AIM OF THE TASK
Retype, word for word, every line from the one holding "According to ML-r2SCAN, Ca4SrGaPd5" through the one holding "At the ML-r2SCAN+rVV10 level, Ba14Y2Zn3Bi8" in the entries below, both included, and only those lines.

DATA FOR REVIEW
* * * * *

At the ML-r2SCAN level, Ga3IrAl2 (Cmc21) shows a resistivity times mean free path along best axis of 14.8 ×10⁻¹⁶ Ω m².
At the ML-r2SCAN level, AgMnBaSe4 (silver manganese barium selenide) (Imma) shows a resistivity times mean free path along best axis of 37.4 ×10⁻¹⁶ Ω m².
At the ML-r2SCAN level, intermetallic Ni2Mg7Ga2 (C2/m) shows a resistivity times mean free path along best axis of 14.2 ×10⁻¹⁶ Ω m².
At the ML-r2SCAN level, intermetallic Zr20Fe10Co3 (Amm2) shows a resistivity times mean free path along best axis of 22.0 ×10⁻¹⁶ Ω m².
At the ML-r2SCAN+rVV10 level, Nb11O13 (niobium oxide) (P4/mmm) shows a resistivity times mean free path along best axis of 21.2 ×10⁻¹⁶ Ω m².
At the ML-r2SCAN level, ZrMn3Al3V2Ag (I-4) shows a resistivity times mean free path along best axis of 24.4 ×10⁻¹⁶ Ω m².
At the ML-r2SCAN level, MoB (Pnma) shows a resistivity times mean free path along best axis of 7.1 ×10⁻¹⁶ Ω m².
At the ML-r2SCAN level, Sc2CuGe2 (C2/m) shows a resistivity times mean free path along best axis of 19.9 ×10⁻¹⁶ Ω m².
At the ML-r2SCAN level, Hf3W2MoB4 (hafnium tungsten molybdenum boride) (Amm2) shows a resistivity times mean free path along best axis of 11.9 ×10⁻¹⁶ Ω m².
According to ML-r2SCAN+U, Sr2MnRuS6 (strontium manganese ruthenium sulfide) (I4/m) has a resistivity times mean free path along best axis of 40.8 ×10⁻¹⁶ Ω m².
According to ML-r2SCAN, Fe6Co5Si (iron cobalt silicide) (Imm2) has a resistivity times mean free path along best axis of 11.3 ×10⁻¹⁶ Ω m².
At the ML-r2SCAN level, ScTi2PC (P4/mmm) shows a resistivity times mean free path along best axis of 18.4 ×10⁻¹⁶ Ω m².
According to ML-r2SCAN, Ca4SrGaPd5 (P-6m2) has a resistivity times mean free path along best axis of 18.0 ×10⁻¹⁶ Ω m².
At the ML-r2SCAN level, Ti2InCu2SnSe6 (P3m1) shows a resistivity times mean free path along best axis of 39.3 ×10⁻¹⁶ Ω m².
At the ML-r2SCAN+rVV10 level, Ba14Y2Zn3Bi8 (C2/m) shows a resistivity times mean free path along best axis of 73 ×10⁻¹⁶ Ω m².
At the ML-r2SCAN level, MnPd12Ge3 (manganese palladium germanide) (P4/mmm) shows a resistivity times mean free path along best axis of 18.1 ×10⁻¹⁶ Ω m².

* * * * *

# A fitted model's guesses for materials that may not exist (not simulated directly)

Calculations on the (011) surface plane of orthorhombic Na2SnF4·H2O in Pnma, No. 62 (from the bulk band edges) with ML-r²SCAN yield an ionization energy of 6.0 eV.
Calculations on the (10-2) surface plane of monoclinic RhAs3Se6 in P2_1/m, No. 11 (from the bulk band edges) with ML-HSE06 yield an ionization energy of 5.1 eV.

* * * * *

ANSWER SECTION
According to ML-r2SCAN, Ca4SrGaPd5 (P-6m2) has a resistivity times mean free path along best axis of 18.0 ×10⁻¹⁶ Ω m².
At the ML-r2SCAN level, Ti2InCu2SnSe6 (P3m1) shows a resistivity times mean free path along best axis of 39.3 ×10⁻¹⁶ Ω m².
At the ML-r2SCAN+rVV10 level, Ba14Y2Zn3Bi8 (C2/m) shows a resistivity times mean free path along best axis of 73 ×10⁻¹⁶ Ω m².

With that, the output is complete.